▶ _Work instructions_
Look below for the lines from the one with "remark | result |" to the one with "bound) 2.81 eV |", and copy exactly those lines, both ends included.

--*--

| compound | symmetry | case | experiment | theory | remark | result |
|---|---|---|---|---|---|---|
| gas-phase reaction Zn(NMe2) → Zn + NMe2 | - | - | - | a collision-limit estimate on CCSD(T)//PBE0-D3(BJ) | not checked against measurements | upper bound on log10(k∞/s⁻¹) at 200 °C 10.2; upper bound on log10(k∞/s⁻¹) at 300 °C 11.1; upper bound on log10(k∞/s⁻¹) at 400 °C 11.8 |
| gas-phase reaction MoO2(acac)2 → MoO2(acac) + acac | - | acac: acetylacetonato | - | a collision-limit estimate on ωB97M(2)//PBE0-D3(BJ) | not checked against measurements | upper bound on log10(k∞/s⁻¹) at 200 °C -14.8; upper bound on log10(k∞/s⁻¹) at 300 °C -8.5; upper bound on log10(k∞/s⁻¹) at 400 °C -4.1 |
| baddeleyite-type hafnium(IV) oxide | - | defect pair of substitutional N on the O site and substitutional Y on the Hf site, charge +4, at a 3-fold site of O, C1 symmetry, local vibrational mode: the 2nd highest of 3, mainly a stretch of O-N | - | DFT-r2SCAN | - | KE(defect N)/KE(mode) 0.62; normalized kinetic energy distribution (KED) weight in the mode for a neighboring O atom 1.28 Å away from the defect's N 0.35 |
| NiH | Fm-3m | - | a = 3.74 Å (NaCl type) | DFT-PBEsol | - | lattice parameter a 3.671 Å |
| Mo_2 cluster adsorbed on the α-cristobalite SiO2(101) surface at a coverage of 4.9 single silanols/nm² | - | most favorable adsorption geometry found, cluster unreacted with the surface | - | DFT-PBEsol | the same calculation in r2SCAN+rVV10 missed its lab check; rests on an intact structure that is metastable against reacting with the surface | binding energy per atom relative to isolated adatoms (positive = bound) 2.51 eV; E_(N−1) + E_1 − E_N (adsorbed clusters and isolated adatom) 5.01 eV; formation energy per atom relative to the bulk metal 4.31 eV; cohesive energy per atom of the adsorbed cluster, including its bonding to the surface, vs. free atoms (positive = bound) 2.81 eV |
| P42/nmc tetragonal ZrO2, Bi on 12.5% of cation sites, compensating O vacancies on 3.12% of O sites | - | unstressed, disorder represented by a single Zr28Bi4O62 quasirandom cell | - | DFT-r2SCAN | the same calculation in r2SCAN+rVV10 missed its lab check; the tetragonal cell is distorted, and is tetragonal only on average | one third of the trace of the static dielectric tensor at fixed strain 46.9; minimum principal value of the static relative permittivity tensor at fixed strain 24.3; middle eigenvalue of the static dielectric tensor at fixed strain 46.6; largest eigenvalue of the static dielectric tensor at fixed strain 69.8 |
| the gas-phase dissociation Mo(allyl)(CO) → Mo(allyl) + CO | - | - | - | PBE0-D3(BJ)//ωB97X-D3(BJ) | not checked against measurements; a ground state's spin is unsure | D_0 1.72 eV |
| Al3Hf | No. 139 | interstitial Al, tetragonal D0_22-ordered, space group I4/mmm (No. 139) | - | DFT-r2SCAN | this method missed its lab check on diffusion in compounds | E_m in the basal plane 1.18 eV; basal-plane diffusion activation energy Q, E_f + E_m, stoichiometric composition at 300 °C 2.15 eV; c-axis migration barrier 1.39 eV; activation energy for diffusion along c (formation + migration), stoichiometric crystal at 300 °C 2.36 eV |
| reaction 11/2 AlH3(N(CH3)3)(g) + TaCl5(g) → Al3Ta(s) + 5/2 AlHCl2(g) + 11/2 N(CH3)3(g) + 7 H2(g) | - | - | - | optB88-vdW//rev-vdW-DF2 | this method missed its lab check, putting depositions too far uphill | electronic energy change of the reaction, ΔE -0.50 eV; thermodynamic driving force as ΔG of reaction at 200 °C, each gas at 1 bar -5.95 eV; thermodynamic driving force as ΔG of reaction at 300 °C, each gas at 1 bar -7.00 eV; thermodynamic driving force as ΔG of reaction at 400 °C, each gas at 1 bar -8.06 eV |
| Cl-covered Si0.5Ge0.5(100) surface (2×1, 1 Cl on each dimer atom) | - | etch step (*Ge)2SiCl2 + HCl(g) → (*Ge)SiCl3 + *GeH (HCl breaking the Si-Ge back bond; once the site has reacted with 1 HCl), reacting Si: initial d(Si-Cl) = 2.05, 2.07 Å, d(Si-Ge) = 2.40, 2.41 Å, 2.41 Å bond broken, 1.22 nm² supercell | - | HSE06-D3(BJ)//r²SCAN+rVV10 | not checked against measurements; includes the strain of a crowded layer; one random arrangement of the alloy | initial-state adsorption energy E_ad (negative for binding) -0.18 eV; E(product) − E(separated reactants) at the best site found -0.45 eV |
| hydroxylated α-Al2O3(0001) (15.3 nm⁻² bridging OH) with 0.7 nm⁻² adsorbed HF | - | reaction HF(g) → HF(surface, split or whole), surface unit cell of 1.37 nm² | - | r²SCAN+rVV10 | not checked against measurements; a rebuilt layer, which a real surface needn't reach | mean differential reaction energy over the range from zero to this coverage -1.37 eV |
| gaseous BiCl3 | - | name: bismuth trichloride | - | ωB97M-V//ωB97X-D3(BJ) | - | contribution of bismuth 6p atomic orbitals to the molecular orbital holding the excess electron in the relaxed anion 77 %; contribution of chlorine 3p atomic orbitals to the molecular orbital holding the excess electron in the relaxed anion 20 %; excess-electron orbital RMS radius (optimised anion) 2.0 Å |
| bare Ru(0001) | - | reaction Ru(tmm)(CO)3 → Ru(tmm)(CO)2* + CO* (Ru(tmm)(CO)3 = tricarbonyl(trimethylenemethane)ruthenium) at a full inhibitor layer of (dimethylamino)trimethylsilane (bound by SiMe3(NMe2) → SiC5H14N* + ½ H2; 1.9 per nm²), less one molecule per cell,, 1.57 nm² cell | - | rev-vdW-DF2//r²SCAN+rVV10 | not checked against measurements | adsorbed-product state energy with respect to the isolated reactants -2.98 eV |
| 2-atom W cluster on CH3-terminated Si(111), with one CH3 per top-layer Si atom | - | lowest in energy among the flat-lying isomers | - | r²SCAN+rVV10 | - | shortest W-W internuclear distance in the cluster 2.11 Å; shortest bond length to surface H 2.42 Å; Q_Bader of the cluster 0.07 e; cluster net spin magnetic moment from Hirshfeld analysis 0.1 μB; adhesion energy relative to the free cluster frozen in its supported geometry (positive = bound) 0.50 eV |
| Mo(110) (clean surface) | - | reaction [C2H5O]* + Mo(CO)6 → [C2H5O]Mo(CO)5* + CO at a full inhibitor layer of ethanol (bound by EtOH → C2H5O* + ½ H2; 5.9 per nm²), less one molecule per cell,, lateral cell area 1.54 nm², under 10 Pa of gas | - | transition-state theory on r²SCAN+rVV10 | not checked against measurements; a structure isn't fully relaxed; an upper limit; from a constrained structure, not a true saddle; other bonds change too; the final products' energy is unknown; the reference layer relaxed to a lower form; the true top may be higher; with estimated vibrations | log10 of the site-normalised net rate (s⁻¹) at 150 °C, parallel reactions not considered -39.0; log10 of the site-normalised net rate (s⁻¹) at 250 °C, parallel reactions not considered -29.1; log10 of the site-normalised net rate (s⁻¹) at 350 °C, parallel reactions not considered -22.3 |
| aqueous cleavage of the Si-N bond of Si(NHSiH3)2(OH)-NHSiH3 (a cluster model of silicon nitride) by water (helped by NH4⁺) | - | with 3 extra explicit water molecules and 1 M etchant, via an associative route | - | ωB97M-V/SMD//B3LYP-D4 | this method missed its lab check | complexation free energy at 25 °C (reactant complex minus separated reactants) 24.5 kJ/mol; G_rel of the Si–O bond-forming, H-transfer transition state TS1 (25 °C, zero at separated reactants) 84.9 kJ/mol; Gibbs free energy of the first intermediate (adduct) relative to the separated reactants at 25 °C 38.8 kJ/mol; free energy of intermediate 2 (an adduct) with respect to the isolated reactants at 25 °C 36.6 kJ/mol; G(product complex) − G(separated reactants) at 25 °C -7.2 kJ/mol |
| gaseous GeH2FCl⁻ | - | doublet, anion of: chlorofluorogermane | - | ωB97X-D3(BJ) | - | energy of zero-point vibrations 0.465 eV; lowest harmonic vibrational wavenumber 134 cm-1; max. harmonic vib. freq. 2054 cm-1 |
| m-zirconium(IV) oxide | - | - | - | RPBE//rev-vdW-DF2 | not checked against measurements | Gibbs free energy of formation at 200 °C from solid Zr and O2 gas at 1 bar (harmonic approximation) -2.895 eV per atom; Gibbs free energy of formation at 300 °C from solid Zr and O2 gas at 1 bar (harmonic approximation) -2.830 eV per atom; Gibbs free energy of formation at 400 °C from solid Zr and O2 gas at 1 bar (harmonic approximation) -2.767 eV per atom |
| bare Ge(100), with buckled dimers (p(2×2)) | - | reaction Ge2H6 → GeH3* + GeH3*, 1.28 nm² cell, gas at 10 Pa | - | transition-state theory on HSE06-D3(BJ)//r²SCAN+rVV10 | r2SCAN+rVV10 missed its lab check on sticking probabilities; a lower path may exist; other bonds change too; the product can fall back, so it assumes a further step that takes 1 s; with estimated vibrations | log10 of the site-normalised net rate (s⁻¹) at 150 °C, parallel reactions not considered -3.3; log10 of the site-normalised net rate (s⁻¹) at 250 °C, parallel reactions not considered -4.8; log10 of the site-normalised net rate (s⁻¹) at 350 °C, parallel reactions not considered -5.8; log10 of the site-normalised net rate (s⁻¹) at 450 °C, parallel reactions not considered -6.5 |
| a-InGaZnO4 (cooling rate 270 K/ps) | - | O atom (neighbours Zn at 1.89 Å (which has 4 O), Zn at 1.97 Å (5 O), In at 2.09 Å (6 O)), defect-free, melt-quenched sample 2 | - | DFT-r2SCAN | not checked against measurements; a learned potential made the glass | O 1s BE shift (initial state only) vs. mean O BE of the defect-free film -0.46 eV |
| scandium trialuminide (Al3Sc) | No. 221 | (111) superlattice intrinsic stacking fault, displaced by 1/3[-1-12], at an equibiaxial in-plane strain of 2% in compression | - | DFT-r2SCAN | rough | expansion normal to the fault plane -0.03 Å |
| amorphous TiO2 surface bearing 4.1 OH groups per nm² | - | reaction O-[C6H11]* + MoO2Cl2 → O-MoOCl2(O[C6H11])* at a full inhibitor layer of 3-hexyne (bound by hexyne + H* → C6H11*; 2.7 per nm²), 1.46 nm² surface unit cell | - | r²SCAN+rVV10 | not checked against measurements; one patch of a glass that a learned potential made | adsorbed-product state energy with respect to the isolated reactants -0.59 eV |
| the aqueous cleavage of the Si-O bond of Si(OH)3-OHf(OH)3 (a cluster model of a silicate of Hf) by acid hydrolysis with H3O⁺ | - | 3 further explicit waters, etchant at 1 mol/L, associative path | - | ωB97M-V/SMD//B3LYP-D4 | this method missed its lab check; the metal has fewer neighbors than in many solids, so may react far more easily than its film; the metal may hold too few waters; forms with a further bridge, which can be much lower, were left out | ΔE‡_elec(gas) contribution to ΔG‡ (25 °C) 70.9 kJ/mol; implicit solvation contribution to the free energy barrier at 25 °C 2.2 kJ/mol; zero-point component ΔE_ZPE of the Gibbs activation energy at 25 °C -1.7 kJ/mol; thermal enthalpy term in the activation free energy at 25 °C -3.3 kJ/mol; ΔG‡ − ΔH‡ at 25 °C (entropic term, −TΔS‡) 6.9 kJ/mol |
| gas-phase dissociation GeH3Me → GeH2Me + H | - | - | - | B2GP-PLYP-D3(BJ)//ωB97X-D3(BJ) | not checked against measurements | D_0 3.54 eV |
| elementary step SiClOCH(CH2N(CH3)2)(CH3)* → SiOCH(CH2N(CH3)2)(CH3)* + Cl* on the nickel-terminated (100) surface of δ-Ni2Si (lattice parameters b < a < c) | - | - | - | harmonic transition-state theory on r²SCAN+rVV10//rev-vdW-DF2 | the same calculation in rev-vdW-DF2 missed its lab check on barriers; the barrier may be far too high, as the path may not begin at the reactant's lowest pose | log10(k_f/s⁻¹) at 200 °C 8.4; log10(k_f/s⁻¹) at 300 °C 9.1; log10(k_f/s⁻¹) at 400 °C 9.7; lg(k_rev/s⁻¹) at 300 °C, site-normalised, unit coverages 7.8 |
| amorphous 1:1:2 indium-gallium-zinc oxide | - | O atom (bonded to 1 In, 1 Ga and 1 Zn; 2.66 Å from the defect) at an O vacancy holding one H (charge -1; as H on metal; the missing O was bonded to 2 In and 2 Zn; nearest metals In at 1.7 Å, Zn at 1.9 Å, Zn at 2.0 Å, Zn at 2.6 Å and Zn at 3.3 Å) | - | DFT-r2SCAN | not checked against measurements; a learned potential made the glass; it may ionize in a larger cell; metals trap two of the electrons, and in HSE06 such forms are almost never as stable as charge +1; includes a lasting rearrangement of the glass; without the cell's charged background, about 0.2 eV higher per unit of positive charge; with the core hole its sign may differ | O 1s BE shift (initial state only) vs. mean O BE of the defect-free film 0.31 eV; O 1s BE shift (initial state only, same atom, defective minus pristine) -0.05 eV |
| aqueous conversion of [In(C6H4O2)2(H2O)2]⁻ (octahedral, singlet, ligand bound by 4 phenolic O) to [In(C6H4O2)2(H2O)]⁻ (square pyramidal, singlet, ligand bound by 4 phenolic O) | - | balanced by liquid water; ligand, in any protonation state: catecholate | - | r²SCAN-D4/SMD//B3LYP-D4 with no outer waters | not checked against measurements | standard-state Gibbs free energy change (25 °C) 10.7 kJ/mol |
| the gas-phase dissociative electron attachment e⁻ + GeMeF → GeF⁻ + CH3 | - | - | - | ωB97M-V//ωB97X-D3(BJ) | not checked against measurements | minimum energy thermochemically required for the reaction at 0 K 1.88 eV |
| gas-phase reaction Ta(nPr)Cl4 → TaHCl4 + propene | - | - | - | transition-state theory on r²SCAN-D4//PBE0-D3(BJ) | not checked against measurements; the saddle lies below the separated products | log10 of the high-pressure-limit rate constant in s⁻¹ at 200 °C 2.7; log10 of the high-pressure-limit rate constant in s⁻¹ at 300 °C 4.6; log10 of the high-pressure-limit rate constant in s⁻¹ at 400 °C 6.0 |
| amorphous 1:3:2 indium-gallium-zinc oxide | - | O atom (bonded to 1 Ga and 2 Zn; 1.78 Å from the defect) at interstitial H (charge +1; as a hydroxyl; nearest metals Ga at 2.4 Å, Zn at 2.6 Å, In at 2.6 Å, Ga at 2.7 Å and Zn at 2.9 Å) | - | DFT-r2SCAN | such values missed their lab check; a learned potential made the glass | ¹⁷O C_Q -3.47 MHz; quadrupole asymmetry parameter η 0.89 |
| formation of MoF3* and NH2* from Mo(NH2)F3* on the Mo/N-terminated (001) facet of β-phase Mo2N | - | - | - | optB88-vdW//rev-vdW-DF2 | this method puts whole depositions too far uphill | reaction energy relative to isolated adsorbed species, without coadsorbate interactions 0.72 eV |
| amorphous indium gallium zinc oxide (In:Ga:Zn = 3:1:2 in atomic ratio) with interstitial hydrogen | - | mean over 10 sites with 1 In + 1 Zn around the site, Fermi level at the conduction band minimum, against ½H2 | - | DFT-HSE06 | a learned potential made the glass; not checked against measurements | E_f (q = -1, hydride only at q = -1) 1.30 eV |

--*--

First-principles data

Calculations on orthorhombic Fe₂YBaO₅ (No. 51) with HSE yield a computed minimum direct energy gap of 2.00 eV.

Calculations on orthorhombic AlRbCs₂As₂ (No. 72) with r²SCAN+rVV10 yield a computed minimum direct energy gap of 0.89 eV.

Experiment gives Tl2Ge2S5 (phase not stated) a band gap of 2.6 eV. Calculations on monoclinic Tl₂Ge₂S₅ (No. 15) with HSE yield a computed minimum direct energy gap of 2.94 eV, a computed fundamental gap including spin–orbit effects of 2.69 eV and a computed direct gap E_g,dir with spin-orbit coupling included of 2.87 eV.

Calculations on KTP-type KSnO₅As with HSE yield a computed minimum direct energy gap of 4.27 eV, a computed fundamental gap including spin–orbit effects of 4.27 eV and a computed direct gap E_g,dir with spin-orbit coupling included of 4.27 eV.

--*--

▶ _Exercise answer_
| compound | symmetry | case | experiment | theory | remark | result |
|---|---|---|---|---|---|---|
| gas-phase reaction Zn(NMe2) → Zn + NMe2 | - | - | - | a collision-limit estimate on CCSD(T)//PBE0-D3(BJ) | not checked against measurements | upper bound on log10(k∞/s⁻¹) at 200 °C 10.2; upper bound on log10(k∞/s⁻¹) at 300 °C 11.1; upper bound on log10(k∞/s⁻¹) at 400 °C 11.8 |
| gas-phase reaction MoO2(acac)2 → MoO2(acac) + acac | - | acac: acetylacetonato | - | a collision-limit estimate on ωB97M(2)//PBE0-D3(BJ) | not checked against measurements | upper bound on log10(k∞/s⁻¹) at 200 °C -14.8; upper bound on log10(k∞/s⁻¹) at 300 °C -8.5; upper bound on log10(k∞/s⁻¹) at 400 °C -4.1 |
| baddeleyite-type hafnium(IV) oxide | - | defect pair of substitutional N on the O site and substitutional Y on the Hf site, charge +4, at a 3-fold site of O, C1 symmetry, local vibrational mode: the 2nd highest of 3, mainly a stretch of O-N | - | DFT-r2SCAN | - | KE(defect N)/KE(mode) 0.62; normalized kinetic energy distribution (KED) weight in the mode for a neighboring O atom 1.28 Å away from the defect's N 0.35 |
| NiH | Fm-3m | - | a = 3.74 Å (NaCl type) | DFT-PBEsol | - | lattice parameter a 3.671 Å |
| Mo_2 cluster adsorbed on the α-cristobalite SiO2(101) surface at a coverage of 4.9 single silanols/nm² | - | most favorable adsorption geometry found, cluster unreacted with the surface | - | DFT-PBEsol | the same calculation in r2SCAN+rVV10 missed its lab check; rests on an intact structure that is metastable against reacting with the surface | binding energy per atom relative to isolated adatoms (positive = bound) 2.51 eV; E_(N−1) + E_1 − E_N (adsorbed clusters and isolated adatom) 5.01 eV; formation energy per atom relative to the bulk metal 4.31 eV; cohesive energy per atom of the adsorbed cluster, including its bonding to the surface, vs. free atoms (positive = bound) 2.81 eV |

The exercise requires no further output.